- **Instructions for the task**:
Give back only the lines in the records below from the one with "Li3Ca3Ho2As5 = 2.80" to the one with "[ML-r2SCAN+rVV10] Mg3SnSb2 in", both inclusive, word for word.

- **Records supplied**:

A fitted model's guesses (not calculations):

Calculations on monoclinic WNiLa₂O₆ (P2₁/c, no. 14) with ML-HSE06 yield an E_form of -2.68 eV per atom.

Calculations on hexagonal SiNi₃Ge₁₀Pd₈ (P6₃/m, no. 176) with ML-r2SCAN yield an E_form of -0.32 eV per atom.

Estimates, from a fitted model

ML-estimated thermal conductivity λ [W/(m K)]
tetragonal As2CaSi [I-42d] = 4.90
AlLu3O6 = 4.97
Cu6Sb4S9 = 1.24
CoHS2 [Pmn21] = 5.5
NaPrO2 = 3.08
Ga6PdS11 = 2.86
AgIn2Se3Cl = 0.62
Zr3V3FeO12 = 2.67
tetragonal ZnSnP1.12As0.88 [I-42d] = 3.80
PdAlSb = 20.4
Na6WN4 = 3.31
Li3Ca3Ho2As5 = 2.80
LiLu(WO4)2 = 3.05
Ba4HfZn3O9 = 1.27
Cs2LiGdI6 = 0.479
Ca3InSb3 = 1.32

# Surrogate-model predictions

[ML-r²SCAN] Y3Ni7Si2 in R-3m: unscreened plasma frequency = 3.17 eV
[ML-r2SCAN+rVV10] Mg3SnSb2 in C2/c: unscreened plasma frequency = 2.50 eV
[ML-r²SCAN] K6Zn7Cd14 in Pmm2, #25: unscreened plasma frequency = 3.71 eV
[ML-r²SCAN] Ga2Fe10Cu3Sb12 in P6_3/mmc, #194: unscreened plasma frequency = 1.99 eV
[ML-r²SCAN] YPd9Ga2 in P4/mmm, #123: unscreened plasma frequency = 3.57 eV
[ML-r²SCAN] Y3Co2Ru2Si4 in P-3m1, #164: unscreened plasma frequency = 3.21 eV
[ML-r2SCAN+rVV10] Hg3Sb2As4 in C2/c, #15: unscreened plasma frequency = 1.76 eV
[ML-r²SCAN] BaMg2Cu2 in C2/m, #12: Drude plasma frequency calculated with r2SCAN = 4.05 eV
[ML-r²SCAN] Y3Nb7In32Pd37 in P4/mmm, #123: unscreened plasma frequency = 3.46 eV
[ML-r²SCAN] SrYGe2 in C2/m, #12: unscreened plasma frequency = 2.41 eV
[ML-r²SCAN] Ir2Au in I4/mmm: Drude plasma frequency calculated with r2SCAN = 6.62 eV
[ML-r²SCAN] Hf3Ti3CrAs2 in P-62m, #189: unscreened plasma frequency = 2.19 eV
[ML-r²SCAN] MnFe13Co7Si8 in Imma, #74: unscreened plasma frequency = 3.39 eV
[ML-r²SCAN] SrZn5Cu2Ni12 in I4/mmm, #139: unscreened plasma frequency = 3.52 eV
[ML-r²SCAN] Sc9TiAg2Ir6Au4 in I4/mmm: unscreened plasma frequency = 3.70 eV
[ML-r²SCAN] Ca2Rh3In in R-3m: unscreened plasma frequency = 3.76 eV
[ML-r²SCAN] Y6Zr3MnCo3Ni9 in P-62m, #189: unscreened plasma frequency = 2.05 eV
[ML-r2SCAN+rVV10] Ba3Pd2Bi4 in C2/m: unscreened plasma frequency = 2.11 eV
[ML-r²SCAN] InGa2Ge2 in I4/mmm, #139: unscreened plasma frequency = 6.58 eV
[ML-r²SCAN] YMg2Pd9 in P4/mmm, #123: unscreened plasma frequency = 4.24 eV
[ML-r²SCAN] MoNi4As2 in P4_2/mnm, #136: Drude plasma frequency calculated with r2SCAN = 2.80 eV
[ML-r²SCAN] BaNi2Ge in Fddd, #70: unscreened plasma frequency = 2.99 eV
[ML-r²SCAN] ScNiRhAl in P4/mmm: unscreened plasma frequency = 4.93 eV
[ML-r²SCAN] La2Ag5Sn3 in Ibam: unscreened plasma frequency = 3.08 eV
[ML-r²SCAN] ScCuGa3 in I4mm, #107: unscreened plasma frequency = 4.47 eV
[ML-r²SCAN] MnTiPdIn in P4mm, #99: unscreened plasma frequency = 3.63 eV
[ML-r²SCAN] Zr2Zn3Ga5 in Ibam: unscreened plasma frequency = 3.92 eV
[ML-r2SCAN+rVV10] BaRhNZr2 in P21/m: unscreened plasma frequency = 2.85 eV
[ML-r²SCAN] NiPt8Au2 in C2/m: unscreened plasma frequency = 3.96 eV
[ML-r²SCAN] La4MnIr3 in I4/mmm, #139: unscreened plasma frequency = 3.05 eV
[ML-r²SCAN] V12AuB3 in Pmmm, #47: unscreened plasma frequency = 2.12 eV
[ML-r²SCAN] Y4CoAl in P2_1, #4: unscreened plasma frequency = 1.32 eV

* * *

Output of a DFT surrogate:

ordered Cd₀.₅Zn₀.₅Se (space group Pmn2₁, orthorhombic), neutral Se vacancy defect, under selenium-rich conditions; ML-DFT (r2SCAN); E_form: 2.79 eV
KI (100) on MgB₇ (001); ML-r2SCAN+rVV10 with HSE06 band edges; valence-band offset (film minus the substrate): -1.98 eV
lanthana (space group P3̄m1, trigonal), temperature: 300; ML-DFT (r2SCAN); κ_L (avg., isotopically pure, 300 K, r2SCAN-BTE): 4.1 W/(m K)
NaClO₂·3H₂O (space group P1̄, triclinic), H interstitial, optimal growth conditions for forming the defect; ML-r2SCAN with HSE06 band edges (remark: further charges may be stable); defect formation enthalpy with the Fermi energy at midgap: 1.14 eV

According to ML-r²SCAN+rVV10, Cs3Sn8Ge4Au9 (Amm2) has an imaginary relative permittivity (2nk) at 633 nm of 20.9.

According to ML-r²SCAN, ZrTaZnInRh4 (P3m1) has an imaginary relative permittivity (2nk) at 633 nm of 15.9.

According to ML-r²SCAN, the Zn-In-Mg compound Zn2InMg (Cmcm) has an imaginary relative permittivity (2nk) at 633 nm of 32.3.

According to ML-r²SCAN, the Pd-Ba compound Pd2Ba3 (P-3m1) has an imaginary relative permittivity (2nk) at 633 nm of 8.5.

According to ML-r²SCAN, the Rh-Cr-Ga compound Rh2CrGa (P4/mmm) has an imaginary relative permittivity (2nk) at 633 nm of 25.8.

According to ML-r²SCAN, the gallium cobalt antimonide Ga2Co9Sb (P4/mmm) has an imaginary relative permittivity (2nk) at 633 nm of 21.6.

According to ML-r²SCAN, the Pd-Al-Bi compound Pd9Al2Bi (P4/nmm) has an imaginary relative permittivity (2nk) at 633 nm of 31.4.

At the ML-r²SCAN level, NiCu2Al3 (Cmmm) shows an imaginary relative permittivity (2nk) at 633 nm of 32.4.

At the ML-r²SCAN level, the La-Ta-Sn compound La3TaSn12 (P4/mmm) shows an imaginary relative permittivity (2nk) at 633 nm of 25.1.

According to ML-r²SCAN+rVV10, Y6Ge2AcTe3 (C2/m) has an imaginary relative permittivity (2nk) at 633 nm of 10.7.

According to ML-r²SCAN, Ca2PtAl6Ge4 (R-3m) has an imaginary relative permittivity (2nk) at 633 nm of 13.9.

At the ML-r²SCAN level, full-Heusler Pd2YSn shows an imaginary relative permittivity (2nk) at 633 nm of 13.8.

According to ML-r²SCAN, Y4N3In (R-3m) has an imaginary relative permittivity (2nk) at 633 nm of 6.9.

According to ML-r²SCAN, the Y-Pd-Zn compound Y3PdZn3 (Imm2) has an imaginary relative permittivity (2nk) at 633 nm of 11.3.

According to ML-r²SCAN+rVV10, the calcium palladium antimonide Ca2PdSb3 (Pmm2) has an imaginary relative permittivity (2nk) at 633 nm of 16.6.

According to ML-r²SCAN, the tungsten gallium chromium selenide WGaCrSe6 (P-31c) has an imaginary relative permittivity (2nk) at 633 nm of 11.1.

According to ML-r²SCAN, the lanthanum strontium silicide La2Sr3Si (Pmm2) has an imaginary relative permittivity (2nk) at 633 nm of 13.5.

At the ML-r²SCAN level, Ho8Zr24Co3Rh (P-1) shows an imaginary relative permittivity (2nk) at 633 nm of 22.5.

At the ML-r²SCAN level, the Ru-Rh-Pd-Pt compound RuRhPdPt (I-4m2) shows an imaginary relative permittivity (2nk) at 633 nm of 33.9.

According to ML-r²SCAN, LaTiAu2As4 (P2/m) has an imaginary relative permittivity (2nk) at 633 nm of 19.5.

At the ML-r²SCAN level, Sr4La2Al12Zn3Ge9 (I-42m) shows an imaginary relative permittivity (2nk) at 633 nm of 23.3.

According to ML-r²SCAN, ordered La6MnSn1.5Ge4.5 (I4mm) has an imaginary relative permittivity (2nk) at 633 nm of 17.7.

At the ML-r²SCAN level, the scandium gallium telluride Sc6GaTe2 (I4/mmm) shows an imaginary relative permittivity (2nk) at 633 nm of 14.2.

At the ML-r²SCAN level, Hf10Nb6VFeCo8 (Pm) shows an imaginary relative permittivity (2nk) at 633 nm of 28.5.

==

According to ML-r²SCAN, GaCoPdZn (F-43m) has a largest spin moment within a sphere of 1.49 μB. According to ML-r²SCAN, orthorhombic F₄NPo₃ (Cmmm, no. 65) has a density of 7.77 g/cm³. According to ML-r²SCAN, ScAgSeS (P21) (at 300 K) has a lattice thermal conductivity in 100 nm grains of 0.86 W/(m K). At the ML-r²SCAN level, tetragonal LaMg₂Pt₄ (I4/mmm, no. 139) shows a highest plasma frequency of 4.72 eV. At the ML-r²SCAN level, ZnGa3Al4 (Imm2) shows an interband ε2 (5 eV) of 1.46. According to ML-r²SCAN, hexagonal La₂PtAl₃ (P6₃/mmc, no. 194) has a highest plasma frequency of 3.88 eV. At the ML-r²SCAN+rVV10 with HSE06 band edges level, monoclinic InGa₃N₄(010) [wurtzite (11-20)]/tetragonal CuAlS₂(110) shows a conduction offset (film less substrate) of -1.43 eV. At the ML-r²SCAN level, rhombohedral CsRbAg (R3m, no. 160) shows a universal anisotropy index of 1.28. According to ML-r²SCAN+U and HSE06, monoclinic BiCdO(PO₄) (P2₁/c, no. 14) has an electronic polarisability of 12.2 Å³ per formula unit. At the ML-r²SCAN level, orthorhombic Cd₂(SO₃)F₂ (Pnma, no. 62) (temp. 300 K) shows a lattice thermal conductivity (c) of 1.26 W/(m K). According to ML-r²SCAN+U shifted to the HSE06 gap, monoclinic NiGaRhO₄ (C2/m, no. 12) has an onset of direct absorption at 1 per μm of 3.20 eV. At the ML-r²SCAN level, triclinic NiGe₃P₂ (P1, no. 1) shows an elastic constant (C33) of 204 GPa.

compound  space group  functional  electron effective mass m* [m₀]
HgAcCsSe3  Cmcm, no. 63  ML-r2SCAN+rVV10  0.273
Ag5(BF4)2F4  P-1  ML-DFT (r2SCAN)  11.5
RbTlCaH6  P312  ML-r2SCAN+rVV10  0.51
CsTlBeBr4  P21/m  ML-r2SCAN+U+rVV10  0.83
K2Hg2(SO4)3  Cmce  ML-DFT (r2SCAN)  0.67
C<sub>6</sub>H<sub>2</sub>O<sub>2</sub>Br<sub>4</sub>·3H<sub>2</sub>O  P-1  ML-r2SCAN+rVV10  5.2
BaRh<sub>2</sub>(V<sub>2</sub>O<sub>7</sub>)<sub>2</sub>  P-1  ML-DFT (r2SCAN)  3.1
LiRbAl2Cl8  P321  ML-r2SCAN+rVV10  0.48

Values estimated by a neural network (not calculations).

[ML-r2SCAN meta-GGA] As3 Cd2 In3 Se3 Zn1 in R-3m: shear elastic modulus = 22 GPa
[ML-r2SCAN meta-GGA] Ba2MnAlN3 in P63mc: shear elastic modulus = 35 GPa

- **Response to this task**:
Li3Ca3Ho2As5 = 2.80
LiLu(WO4)2 = 3.05
Ba4HfZn3O9 = 1.27
Cs2LiGdI6 = 0.479
Ca3InSb3 = 1.32

# Surrogate-model predictions

[ML-r²SCAN] Y3Ni7Si2 in R-3m: unscreened plasma frequency = 3.17 eV
[ML-r2SCAN+rVV10] Mg3SnSb2 in C2/c: unscreened plasma frequency = 2.50 eV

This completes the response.